What you need to produce is the complete listing, repeated exactly.

Top of Data

DFT results

Crystal	Case	Theory	Remark	Result
4H-silicon carbide	Co substituting for Si (Co_Si), Si(h) site, total magnetization 0 μ_B (q = +1) and 1 μ_B (q = 0)	DD-r2SCAN	-	transition level above valence band (+1/0) 0.95 eV; transition level below conduction band (+1/0) 2.55 eV
diamond (carbon)	substitutional Ba (Ba_C)	DD-RSH-CAM	not converged with the cell's size	transition level above valence band (+2/+1) 1.51 eV; transition level below conduction band (+2/+1) 4.04 eV; transition level above valence band (+1/0) 1.92 eV; transition level below conduction band (+1/0) 3.64 eV; transition level above valence band (0/-1) 3.74 eV; transition level below conduction band (0/-1) 1.82 eV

Bottom of Data

**Reply**
DFT results

Crystal	Case	Theory	Remark	Result
4H-silicon carbide	Co substituting for Si (Co_Si), Si(h) site, total magnetization 0 μ_B (q = +1) and 1 μ_B (q = 0)	DD-r2SCAN	-	transition level above valence band (+1/0) 0.95 eV; transition level below conduction band (+1/0) 2.55 eV
diamond (carbon)	substitutional Ba (Ba_C)	DD-RSH-CAM	not converged with the cell's size	transition level above valence band (+2/+1) 1.51 eV; transition level below conduction band (+2/+1) 4.04 eV; transition level above valence band (+1/0) 1.92 eV; transition level below conduction band (+1/0) 3.64 eV; transition level above valence band (0/-1) 3.74 eV; transition level below conduction band (0/-1) 1.82 eV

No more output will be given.